■ **Problem to work on**:
Taking the line with "WOCl4 adsorbed on" as the first and the line with "Hf(MeCp)2Me(OMe) adsorbed on" as the last, set down exactly every line in that range from the entries below, and no more.

[Collected data]
===
First-principles data

Compound & System & Theory & Remark & Result \\
\hline
GeCl4 adsorbed on hydroxylated α-Al2O3(0001), with 15.3 bridging OH per nm² & coverage 0.73 per nm², intact & r²SCAN+rVV10 & - & surface deformation energy 0.00 eV; deformation energy of the adsorbate 0.01 eV; E$_{int}$ between the deformed adsorbate and surface -0.50 eV; change in nonlocal dispersion energy on adsorption -0.31 eV; change in vibrational zero-point energy (ZPE) due to adsorption 0.01 eV; highest adsorbate harmonic frequency 451 cm⁻¹ \\
NMe3 adsorbed on α-cristobalite SiO2(101) with 2.4 OSiMe3 and 2.4 OH per nm² & coverage 0.61 per nm², intact & r²SCAN+rVV10 & distant slab atoms move, so it may depend on the cell's size; one of several forms of this termination & surface deformation energy 0.44 eV; deformation energy of the adsorbate 0.01 eV; E$_{int}$ between the deformed adsorbate and surface -1.09 eV; change in nonlocal dispersion energy on adsorption -0.46 eV \\
InMe3 adsorbed on bare β-Mo2N(001) & molecular adsorption, coverage 0.69 nm⁻² & r²SCAN+rVV10 & the surface is metastable, as it has a lower form; at best metastable, as a reacted form is lower in r2SCAN+rVV10 & surface deformation energy 0.25 eV; deformation energy of the adsorbate 1.78 eV; E$_{int}$ between the deformed adsorbate and surface -4.54 eV; change in nonlocal dispersion energy on adsorption -0.67 eV \\
HCHO adsorbed on the clean, buckled-dimer Si(100)-p(2×2) surface & molecular adsorption, coverage 0.85 nm⁻² & r²SCAN+rVV10 & - & surface deformation energy 0.35 eV; deformation energy of the adsorbate 2.58 eV; E$_{int}$ between the deformed adsorbate and surface -5.61 eV; change in nonlocal dispersion energy on adsorption -0.13 eV; change in vibrational zero-point energy (ZPE) due to adsorption 0.11 eV; highest adsorbate harmonic frequency 3085 cm⁻¹ \\
atomic F adsorbed on hydroxylated β-Ga2O3(010), with 5.8 terminal OH and 5.8 bridging OH per nm² & adsorbate density 0.73 nm^-2 & r²SCAN+rVV10 & a bond of the surface opens & surface deformation energy 3.13 eV; E$_{int}$ between the deformed adsorbate and surface -5.43 eV; change in nonlocal dispersion energy on adsorption -0.10 eV; change in vibrational zero-point energy (ZPE) due to adsorption 0.05 eV; highest adsorbate harmonic frequency 542 cm⁻¹ \\
HexSH adsorbed on bare Cu2O(111) & molecular adsorption, coverage 0.81 nm⁻² & r²SCAN+rVV10 & - & surface deformation energy 0.51 eV; deformation energy of the adsorbate 0.15 eV; E$_{int}$ between the deformed adsorbate and surface -2.77 eV; change in nonlocal dispersion energy on adsorption -0.60 eV \\
atomic F adsorbed on TiN(111), with a full layer of F in the places of the next N & adsorbate density 1.08 nm^-2 & r²SCAN+rVV10 & an idealized termination; a bond of the surface opens & surface deformation energy 2.13 eV; E$_{int}$ between the deformed adsorbate and surface -6.26 eV; change in nonlocal dispersion energy on adsorption -0.12 eV; change in vibrational zero-point energy (ZPE) due to adsorption 0.06 eV; highest adsorbate harmonic frequency 487 cm⁻¹ \\
H$_{2}$S on the GaN(10$\bar{1}$0) surface, terminated by F on the outermost Ga and H on the outermost N, one per atom & molecular adsorption, coverage 1.01 nm⁻² & r²SCAN+rVV10 & - & surface deformation energy 0.03 eV; deformation energy of the adsorbate 0.00 eV; E$_{int}$ between the deformed adsorbate and surface -0.55 eV; change in nonlocal dispersion energy on adsorption -0.15 eV; change in vibrational zero-point energy (ZPE) due to adsorption 0.06 eV; highest adsorbate harmonic frequency 2687 cm⁻¹ \\
adsorbed atomic O on an unpassivated amorphous HfO$_{2}$ surface & adsorbate density 0.84 nm^-2 & r²SCAN+rVV10 & one small patch, and a learned potential made the glass & surface deformation energy 0.93 eV; E$_{int}$ between the deformed adsorbate and surface -3.78 eV; change in nonlocal dispersion energy on adsorption -0.12 eV; change in vibrational zero-point energy (ZPE) due to adsorption 0.08 eV; highest adsorbate harmonic frequency 893 cm⁻¹ \\
WOCl4 adsorbed on hydroxylated anatase TiO2(001), with 4.7 terminal OH per nm² & coverage 0.78 per nm², intact & r²SCAN+rVV10 & the real surface's reconstruction is left out & surface deformation energy 2.20 eV; deformation energy of the adsorbate 1.84 eV; E$_{int}$ between the deformed adsorbate and surface -5.25 eV; change in nonlocal dispersion energy on adsorption -0.63 eV; change in vibrational zero-point energy (ZPE) due to adsorption 0.03 eV; highest adsorbate harmonic frequency 953 cm⁻¹ \\
atomic H adsorbed on bare diamond(100), with symmetric dimers (2×1) & adsorbate density 0.99 nm^-2 & r²SCAN+rVV10 & - & surface deformation energy 0.79 eV; E$_{int}$ between the deformed adsorbate and surface -5.03 eV; change in nonlocal dispersion energy on adsorption -0.03 eV; change in vibrational zero-point energy (ZPE) due to adsorption 0.32 eV; highest adsorbate harmonic frequency 2968 cm⁻¹ \\
Hf(MeCp)2Me(OMe) adsorbed on β-Si3N4(0001) with 6.0 NH2 and 6.0 NH per nm² & molecular adsorption, coverage 0.67 nm⁻² & r²SCAN+rVV10 & - & surface deformation energy 0.03 eV; deformation energy of the adsorbate 0.02 eV; E$_{int}$ between the deformed adsorbate and surface -0.87 eV; change in nonlocal dispersion energy on adsorption -0.59 eV \\
SiHMe3 adsorbed on a free monolayer of MoS2, with one top S in 16 missing & molecular adsorption, coverage 0.72 nm⁻² & r²SCAN+rVV10 & - & surface deformation energy 0.00 eV; deformation energy of the adsorbate 0.00 eV; E$_{int}$ between the deformed adsorbate and surface -0.40 eV; change in nonlocal dispersion energy on adsorption -0.30 eV \\
ClF$_{3}$ adsorbed on H-terminated 4H-SiC(0001), with one H on each top Si atom & molecular adsorption, coverage 1.02 nm⁻² & r²SCAN+rVV10 & at best metastable, as a reacted form is lower in r2SCAN+rVV10 & surface deformation energy 0.01 eV; deformation energy of the adsorbate 0.01 eV; E$_{int}$ between the deformed adsorbate and surface -0.27 eV; change in nonlocal dispersion energy on adsorption -0.15 eV; change in vibrational zero-point energy (ZPE) due to adsorption 0.01 eV; highest adsorbate harmonic frequency 693 cm⁻¹ \\
AlH3(NMe3) adsorbed on bare C54-TiSi2(001) & molecular adsorption, coverage 0.64 nm⁻² & r²SCAN+rVV10 & the thin slab distorts; the surface is metastable, as it has a lower form & surface deformation energy 0.27 eV; deformation energy of the adsorbate 1.21 eV; E$_{int}$ between the deformed adsorbate and surface -3.80 eV; change in nonlocal dispersion energy on adsorption -0.42 eV \\
C$_{2}$H$_{2}$ on an otherwise clean Ir(111) surface & molecular adsorption, coverage 0.98 nm⁻² & r²SCAN+rVV10 & - & surface deformation energy 0.26 eV; deformation energy of the adsorbate 3.07 eV; E$_{int}$ between the deformed adsorbate and surface -6.54 eV; change in nonlocal dispersion energy on adsorption -0.29 eV; change in vibrational zero-point energy (ZPE) due to adsorption 0.10 eV; highest adsorbate harmonic frequency 3119 cm⁻¹ \\
hexafluorobutadiene adsorbed on bare Si0.5Ge0.5(100), with buckled dimers (p(2×2)) & coverage 0.82 per nm², intact & r²SCAN+rVV10 & one random arrangement of the alloy & surface deformation energy 0.58 eV; deformation energy of the adsorbate 3.74 eV; E$_{int}$ between the deformed adsorbate and surface -6.94 eV; change in nonlocal dispersion energy on adsorption -0.37 eV \\
AlMe3 adsorbed on hydroxylated wurtzite ZnO(0001), with 5.6 bridging OH per nm² & coverage 0.92 per nm², intact & r²SCAN+rVV10 & partly dissociated, with a bond stretched by over 18%; the slab has an unscreened polarization field; at best metastable, as a reacted form is lower in r2SCAN+rVV10; a bond of the surface opens & surface deformation energy 2.12 eV; deformation energy of the adsorbate 3.10 eV; E$_{int}$ between the deformed adsorbate and surface -7.53 eV; change in nonlocal dispersion energy on adsorption -0.43 eV \\
HNMe2 adsorbed on Ru(0001), with a full layer of H in fcc hollows & molecular adsorption, coverage 0.99 nm⁻² & r²SCAN+rVV10 & - & surface deformation energy 0.15 eV; deformation energy of the adsorbate 0.02 eV; E$_{int}$ between the deformed adsorbate and surface -0.84 eV; change in nonlocal dispersion energy on adsorption -0.36 eV \\
N atom adsorbed on the clean Mo(110) surface & adsorbate density 0.89 nm^-2 & r²SCAN+rVV10 & - & surface deformation energy 0.18 eV; E$_{int}$ between the deformed adsorbate and surface -6.93 eV; change in nonlocal dispersion energy on adsorption -0.10 eV; change in vibrational zero-point energy (ZPE) due to adsorption 0.08 eV; highest adsorbate harmonic frequency 565 cm⁻¹ \\
HCl adsorbed on hydroxylated m-ZrO$_{2}$(001), 7.5 bridging OH nm⁻² & molecular adsorption, coverage 0.93 nm⁻² & r²SCAN+rVV10 & at best metastable, as a reacted form is lower in r2SCAN+rVV10 & surface deformation energy 0.13 eV; deformation energy of the adsorbate 0.04 eV; E$_{int}$ between the deformed adsorbate and surface -0.59 eV; change in nonlocal dispersion energy on adsorption -0.14 eV; change in vibrational zero-point energy (ZPE) due to adsorption 0.05 eV; highest adsorbate harmonic frequency 2255 cm⁻¹ \\
W(NtBu)2(NMe2)2 adsorbed on bare Co(0001) & coverage 0.68 per nm², intact & r²SCAN+rVV10 & the program warned about an electronic state & surface deformation energy 0.87 eV; deformation energy of the adsorbate 1.48 eV; E$_{int}$ between the deformed adsorbate and surface -4.95 eV; change in nonlocal dispersion energy on adsorption -1.45 eV \\
pyridine adsorbed on AlN(0001), with NH2 on three in four of the top Al atoms and NH3 on the rest & molecular adsorption, coverage 1.00 nm⁻² & r²SCAN+rVV10 & the slab has an unscreened polarization field & surface deformation energy 0.01 eV; deformation energy of the adsorbate 0.00 eV; E$_{int}$ between the deformed adsorbate and surface -0.53 eV; change in nonlocal dispersion energy on adsorption -0.30 eV \\
HNEtMe adsorbed on bare Cu(111) & molecular adsorption, coverage 1.14 nm⁻² & r²SCAN+rVV10 & - & surface deformation energy 0.10 eV; deformation energy of the adsorbate 0.09 eV; E$_{int}$ between the deformed adsorbate and surface -1.26 eV; change in nonlocal dispersion energy on adsorption -0.40 eV \\
SiHMe3 adsorbed on bare amorphous InGaZnO4 & molecular adsorption, coverage 0.86 nm⁻² & r²SCAN+rVV10 & one small patch, and a learned potential made the glass; at best metastable, as a reacted form is lower in r2SCAN+rVV10 & surface deformation energy 0.15 eV; deformation energy of the adsorbate 0.15 eV; E$_{int}$ between the deformed adsorbate and surface -1.40 eV; change in nonlocal dispersion energy on adsorption -0.30 eV \\
RuCp2 adsorbed on hydroxylated rutile SnO2(110), with 4.7 terminal OH and 4.7 bridging OH per nm² & molecular adsorption, coverage 0.78 nm⁻² & r²SCAN+rVV10 & the gap nearly closes, so it's sensitive to the cell and method & surface deformation energy 0.02 eV; deformation energy of the adsorbate 0.00 eV; E$_{int}$ between the deformed adsorbate and surface -0.69 eV; change in nonlocal dispersion energy on adsorption -0.49 eV \\
ZnEt2 adsorbed on bare cubic TaN(100), distorted & molecular adsorption, coverage 0.65 nm⁻² & r²SCAN+rVV10 & the thin slab distorts; the surface is metastable, as it has a lower form & surface deformation energy 0.22 eV; deformation energy of the adsorbate 0.59 eV; E$_{int}$ between the deformed adsorbate and surface -2.32 eV; change in nonlocal dispersion energy on adsorption -0.63 eV \\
===
■ **Task answer**:
WOCl4 adsorbed on hydroxylated anatase TiO2(001), with 4.7 terminal OH per nm² & coverage 0.78 per nm², intact & r²SCAN+rVV10 & the real surface's reconstruction is left out & surface deformation energy 2.20 eV; deformation energy of the adsorbate 1.84 eV; E$_{int}$ between the deformed adsorbate and surface -5.25 eV; change in nonlocal dispersion energy on adsorption -0.63 eV; change in vibrational zero-point energy (ZPE) due to adsorption 0.03 eV; highest adsorbate harmonic frequency 953 cm⁻¹ \\
atomic H adsorbed on bare diamond(100), with symmetric dimers (2×1) & adsorbate density 0.99 nm^-2 & r²SCAN+rVV10 & - & surface deformation energy 0.79 eV; E$_{int}$ between the deformed adsorbate and surface -5.03 eV; change in nonlocal dispersion energy on adsorption -0.03 eV; change in vibrational zero-point energy (ZPE) due to adsorption 0.32 eV; highest adsorbate harmonic frequency 2968 cm⁻¹ \\
Hf(MeCp)2Me(OMe) adsorbed on β-Si3N4(0001) with 6.0 NH2 and 6.0 NH per nm² & molecular adsorption, coverage 0.67 nm⁻² & r²SCAN+rVV10 & - & surface deformation energy 0.03 eV; deformation energy of the adsorbate 0.02 eV; E$_{int}$ between the deformed adsorbate and surface -0.87 eV; change in nonlocal dispersion energy on adsorption -0.59 eV \\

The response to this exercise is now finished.